TASK DETAILS
Lines from the line with "O 4.402 4.992 29.542" to the line with "Si 6.942 15.265 3.55" in the entries below, and only those, must be output exactly, with both ends included.

ENTRIES SUPPLIED
Ge 11.107 5.673 10.297
Si 2.811 8.512 10.287
Si 8.327 8.518 10.283
Ge 0.042 11.246 10.307
Ge 5.589 11.248 10.295
Si 9.688 9.873 11.643
Ge 1.461 1.589 11.709
Ge 7.012 1.58 11.699
Si 4.155 4.339 11.673
Si 9.701 4.301 11.687
Ge 1.445 7.074 11.673
Ge 6.967 7.103 11.677
Si 4.179 9.874 11.665
Si 8.321 5.664 13.032
Ge 11.086 8.493 12.996
Si 2.859 11.257 13.04
Ge 0.035 3 13.12
Ge 5.593 3.034 13.067
Si 2.783 5.646 13.088
Ge 5.544 8.502 13.09
Si 8.375 11.234 13.059
Si 1.414 9.883 14.283
Ge 4.277 1.545 14.449
Ge 9.724 6.998 14.405
Si 7.025 9.854 14.417
Ge 9.709 1.568 14.48
Si 6.94 4.442 14.506
Ge 4.048 7.118 14.482
Si 1.472 4.304 14.571
Si 8.309 3.019 15.805
Si 8.393 8.461 15.75
Si 2.683 8.615 15.764
Ge 5.638 11.146 15.848
Ge 0.118 11.233 15.774
Si 2.818 2.815 15.896
Ge 5.505 5.84 15.941
Ge 0.072 5.743 15.961
Si 10.205 9.413 16.919
Si 2.103 0.736 16.984
Si 7.101 1.517 17.114
Si 0.864 7.778 17.058
Si 4.213 4.241 17.208
Si 6.965 7.302 17.245
Ge 9.828 4.146 17.309
Ge 3.849 10.107 17.253
H 10.814 3.075 17.797
O 8.334 0.923 18.07
O 7.647 6.173 18.19
O 3.268 5.027 18.349
O 6.411 8.431 18.313
Si 5.496 2.639 18.374
O 9.797 9.852 18.465
O 1.799 0.782 18.641
O 1.047 7.674 18.721
O 4.303 1.626 18.859
Si 8.811 5.454 19.042
Si 8.907 10.996 19.17
O 0.867 5.209 19.501
Si 2.857 1.573 19.565
Si 2.341 4.583 19.597
O 9.827 6.613 19.576
O 2.17 3.013 19.688
O 6.216 3.136 19.744
Si 0.323 6.704 19.786
Si 6.557 9.088 19.78
O 7.604 10.307 19.846
O 9.839 0.655 20.284
O 5.12 9.624 20.325
O 8.115 4.799 20.366
Si 6.679 4.213 20.826
O 5.541 5.358 20.912
O 7.058 7.968 20.862
O 2.951 5.036 21.015
O 3.139 1.036 21.053
O 3.905 7.428 21.09
O 0.649 7.136 21.31
Si 4.323 8.918 21.545
Si 4.175 5.907 21.55
Si 10.402 11.394 21.761
O 3.024 9.732 22.023
O 9.9 9.885 22.007
O 0.898 11.389 22.041
O 6.819 3.453 22.239
Si 2.498 11.255 22.222
Si 6.819 7.962 22.459
O 5.412 8.729 22.756
O 9.745 1.274 22.856
Si 0.508 6.886 22.89
O 6.809 6.455 23.023
O 4.162 5.792 23.166
O 10.974 5.448 23.257
O 7.989 8.679 23.263
Si 9.521 9.095 23.345
O 10.587 7.93 23.548
O 1.923 7.041 23.641
O 3.033 0.637 23.676
Si 6.499 3.04 23.758
O 5.114 2.233 23.892
Si 9.23 1.963 24.212
O 9.762 3.459 24.219
O 7.622 2 24.261
Si 3.178 6.32 24.335
Si 10.064 4.989 24.508
Si 7.108 5.905 24.514
O 6.497 4.407 24.645
O 9.568 9.995 24.648
Si 4.005 1.405 24.717
O 8.706 5.838 24.678
O 2.744 5.056 25.227
O 3.917 7.392 25.286
O 3.11 2.482 25.51
O 9.754 1.248 25.567
O 6.487 6.951 25.592
O 4.676 11.523 25.833
O 10.859 5.134 25.9
Si 10.122 10.813 25.876
O 0.626 10.635 26.013
Si 3.153 3.898 26.259
Si 5.157 7.565 26.308
O 5.229 9.124 26.748
O 4.582 4.179 26.953
Si 4.482 10.524 27.105
O 9.45 10.238 27.233
O 2.89 10.299 27.296
Si 1.417 10.909 27.4
O 2.126 3.859 27.478
Si 10.594 5.047 27.481
O 1.342 1.387 27.668
O 4.937 6.691 27.651
O 9.094 5.553 27.833
O 10.786 3.521 28.03
Si 5.14 5.149 28.112
O 0.56 6.039 28.198
Si 1.154 2.861 28.262
O 6.688 4.718 28.267
O 5.003 11.123 28.537
Si 10.148 9.695 28.586
O 0.608 10.167 28.587
O 10.207 8.101 28.742
Si 7.963 5.398 28.974
Si 0.158 7.043 29.405
O 4.402 4.992 29.542
H 7.418 2.292 29.673
O 7.435 6.791 29.655
O 1.553 2.83 29.817
O 9.329 10.314 29.823
O 8.574 4.441 30.147
Si 5.051 11.253 30.178
H 2.765 8.933 30.348

A periodic cell (Ge94H7O144Si178, charge +1), relaxed in HSE06:
423
Lattice="11.1006 11.1006 0 -11.1006 11.1006 0 0.0499 0.6202 30.3851" pbc="T T T"
O -0.655 5.547 0.156
O -0.647 16.642 0.158
O -0.146 0.353 0.35
O -5.722 9.18 0.425
O 5.374 9.183 0.424
O -0.152 11.454 0.351
Ge 1.69 7.321 0.506
O -7.552 10.954 0.472
O 3.546 10.96 0.466
Ge -4.451 12.255 0.531
Ge 6.65 12.256 0.53
Ge 1.692 18.421 0.507
Si 4.699 4.791 0.725
Si 4.701 15.89 0.726
Si 0.966 1.465 0.792
Si -4.477 6.3 0.767
Si -1.174 10.268 0.828
Si 9.928 10.27 0.824
Si 0.957 12.57 0.791
Si -4.48 17.403 0.768
Si -1.576 4.454 0.922
Si -1.575 15.555 0.922
Si -5.245 8.302 1.727
Si 5.854 8.305 1.725
Si -8.387 11.428 1.831
Si 2.71 11.433 1.824
Si 2.856 5.741 1.9
Ge 0.105 8.561 1.944
Ge -5.47 14.028 1.923
Ge 5.632 14.028 1.924
Si 2.857 16.84 1.9
Ge 0.106 19.662 1.942
Ge -0.115 3.035 2.105
Si -2.866 11.265 2.063
Si 8.236 11.266 2.06
Ge -0.12 14.136 2.111
Si -2.895 5.653 2.342
Si -2.896 16.755 2.341
Ge -6.869 7.193 3.24
Ge 4.231 7.195 3.239
Si 1.46 4.376 3.313
Si -4.111 9.737 3.308
Si 6.99 9.739 3.305
Si -9.562 9.898 3.304
Si 1.538 9.901 3.3
Ge -6.977 12.7 3.301
Ge 4.122 12.701 3.297
Si 1.459 15.476 3.314
Ge -1.368 7.183 3.371
Ge -1.368 18.284 3.37
Ge -1.499 1.582 3.463
Ge -1.502 12.68 3.467
Si -4.159 15.265 3.548
Si 6.942 15.265 3.55
Ge -5.561 11.181 4.644
Ge 5.538 11.184 4.639
Si 2.787 2.999 4.722
Ge -5.581 5.685 4.734
Ge 0.04 5.715 4.723
Ge 5.518 5.686 4.731
Si -8.242 8.539 4.711
Si 2.857 8.542 4.707
Ge -11.055 11.231 4.695
Ge 0.045 11.229 4.695
Si 2.787 14.099 4.722
Ge 0.041 16.816 4.724
Si -2.73 8.528 4.784
Si 8.37 8.53 4.782
Si -2.771 2.924 4.932
Si -2.773 14.024 4.933
Ge 1.438 1.563 6.102
Si 4.118 4.349 6.139
Ge -4.102 7.073 6.116
Ge 1.469 7.127 6.097
Si -6.933 9.887 6.121
Si -1.366 9.895 6.132
Si 4.164 9.891 6.115
Si 9.735 9.896 6.131
Ge 1.437 12.663 6.1
Si 4.118 15.448 6.139
Ge -4.103 18.175 6.113
Ge 1.469 18.227 6.099
Si -1.364 4.353 6.16
Ge -4.165 12.556 6.158
Ge 6.937 12.556 6.155
Si -1.364 15.453 6.159
Ge 0.043 2.974 7.518
Si -2.746 5.688 7.531
Si 2.776 5.702 7.521
Ge -5.512 8.521 7.496
Ge 0.041 8.526 7.511
Ge 5.584 8.527 7.486
Si -8.299 11.245 7.5
Si -2.743 11.211 7.532
Si 2.799 11.244 7.499
Si 8.359 11.213 7.532
Ge -5.552 14.059 7.5
Ge 0.043 14.072 7.517
Ge 5.55 14.058 7.499
Si -2.747 16.79 7.527
Si 2.777 16.8 7.523
Ge 0.041 19.629 7.511
Si -4.109 4.306 8.891
Si 1.438 4.333 8.908
Ge -1.393 7.113 8.907
Ge 4.16 7.116 8.878
Si -9.645 9.885 8.901
Si -4.103 9.865 8.904
Si 1.452 9.886 8.902
Si 6.994 9.864 8.896
Ge -6.959 12.659 8.908
Ge -1.389 12.654 8.893
Ge 4.14 12.66 8.906
Ge 9.717 12.653 8.895
Si -4.109 15.41 8.887
Si 1.435 15.434 8.906
Ge -1.395 18.214 8.902
Ge 4.16 18.209 8.887
Si -2.736 2.962 10.28
Ge 0.01 5.672 10.289
Si -2.768 8.516 10.293
Si 2.806 8.514 10.286
Si 8.327 8.519 10.283
Ge -5.508 11.248 10.283
Ge 0.038 11.246 10.294
Ge 5.593 11.249 10.278
Si -8.303 14.085 10.29
Si -2.742 14.06 10.278
Si 2.795 14.083 10.29
Ge -5.532 16.789 10.26
Ge 0.009 16.773 10.285
Ge 5.573 16.779 10.272
Si 2.808 19.615 10.287
Ge 0.049 22.352 10.295
Si -1.402 9.881 11.649
Si 4.18 9.881 11.649
Si -1.398 20.976 11.629
Si -1.395 4.309 11.683
Ge -4.133 7.102 11.678
Ge 1.452 7.067 11.667
Si -6.923 9.882 11.654
Ge -9.641 12.689 11.702
Ge -4.09 12.672 11.688
Ge 1.439 12.698 11.694
Ge 7.021 12.662 11.688
Si -6.94 15.442 11.66
Si -1.404 15.413 11.675
Si 4.149 15.435 11.674
Ge -4.13 18.199 11.67
Ge 1.446 18.17 11.659
Si -2.775 5.67 13.031
Ge -0.02 8.466 12.999
Si -8.243 11.258 13.034
Si 2.838 11.255 13.012
Si -2.779 16.768 13.034
Ge -0.019 19.58 12.984
Ge 0.039 3.005 13.114
Si 2.786 5.639 13.082
Ge -5.564 8.507 13.081
Ge 5.541 8.511 13.075
Si -2.727 11.236 13.058
Si 8.402 11.242 13.05
Ge -5.499 14.142 13.053
Ge 0.023 14.11 13.113
Ge 5.626 14.141 13.056
Si 2.781 16.75 13.085
Si 1.401 9.898 14.283
Si 1.402 20.979 14.264
Ge -1.389 7.002 14.425
Si -4.071 9.842 14.409
Si 7.07 9.821 14.386
Ge -6.837 12.678 14.427
Ge 4.214 12.684 14.426
Ge -1.383 18.106 14.403
Ge 4.097 7.082 14.465
Ge -1.412 12.688 14.468
Ge 9.727 12.671 14.48
Si -4.157 15.537 14.499
Si 6.953 15.549 14.512
Ge 4.068 18.202 14.472
Si 1.47 4.316 14.564
Si 1.437 15.444 14.554
Si 2.619 8.477 15.747
Si 2.614 19.627 15.738
Si -2.721 8.463 15.771
Ge -5.383 11.235 15.811
Ge 0.06 11.223 15.762
Ge 5.842 11.297 15.78
Si -2.791 14.134 15.814
Si 8.364 14.163 15.797
Si -2.701 19.555 15.77
Ge 0.102 22.305 15.771
Si -8.265 13.964 15.895
Si 2.817 14.019 15.89
Ge 0.07 5.746 15.963
Ge 0.037 16.845 15.97
Ge -5.572 16.923 15.961
Ge 5.525 16.945 15.951
Ge 3.712 10.429 16.491
Ge -7.349 10.258 16.866
Si -0.93 9.424 16.962
Si -9.078 11.95 16.972
Si 1.952 12.04 16.95
Si -0.907 20.51 16.959
Si 0.797 7.771 17.122
Si 0.823 18.853 17.101
Si 6.951 7.319 17.247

OUTPUT OF THE TASK
O 4.402 4.992 29.542
H 7.418 2.292 29.673
O 7.435 6.791 29.655
O 1.553 2.83 29.817
O 9.329 10.314 29.823
O 8.574 4.441 30.147
Si 5.051 11.253 30.178
H 2.765 8.933 30.348

A periodic cell (Ge94H7O144Si178, charge +1), relaxed in HSE06:
423
Lattice="11.1006 11.1006 0 -11.1006 11.1006 0 0.0499 0.6202 30.3851" pbc="T T T"
O -0.655 5.547 0.156
O -0.647 16.642 0.158
O -0.146 0.353 0.35
O -5.722 9.18 0.425
O 5.374 9.183 0.424
O -0.152 11.454 0.351
Ge 1.69 7.321 0.506
O -7.552 10.954 0.472
O 3.546 10.96 0.466
Ge -4.451 12.255 0.531
Ge 6.65 12.256 0.53
Ge 1.692 18.421 0.507
Si 4.699 4.791 0.725
Si 4.701 15.89 0.726
Si 0.966 1.465 0.792
Si -4.477 6.3 0.767
Si -1.174 10.268 0.828
Si 9.928 10.27 0.824
Si 0.957 12.57 0.791
Si -4.48 17.403 0.768
Si -1.576 4.454 0.922
Si -1.575 15.555 0.922
Si -5.245 8.302 1.727
Si 5.854 8.305 1.725
Si -8.387 11.428 1.831
Si 2.71 11.433 1.824
Si 2.856 5.741 1.9
Ge 0.105 8.561 1.944
Ge -5.47 14.028 1.923
Ge 5.632 14.028 1.924
Si 2.857 16.84 1.9
Ge 0.106 19.662 1.942
Ge -0.115 3.035 2.105
Si -2.866 11.265 2.063
Si 8.236 11.266 2.06
Ge -0.12 14.136 2.111
Si -2.895 5.653 2.342
Si -2.896 16.755 2.341
Ge -6.869 7.193 3.24
Ge 4.231 7.195 3.239
Si 1.46 4.376 3.313
Si -4.111 9.737 3.308
Si 6.99 9.739 3.305
Si -9.562 9.898 3.304
Si 1.538 9.901 3.3
Ge -6.977 12.7 3.301
Ge 4.122 12.701 3.297
Si 1.459 15.476 3.314
Ge -1.368 7.183 3.371
Ge -1.368 18.284 3.37
Ge -1.499 1.582 3.463
Ge -1.502 12.68 3.467
Si -4.159 15.265 3.548
Si 6.942 15.265 3.55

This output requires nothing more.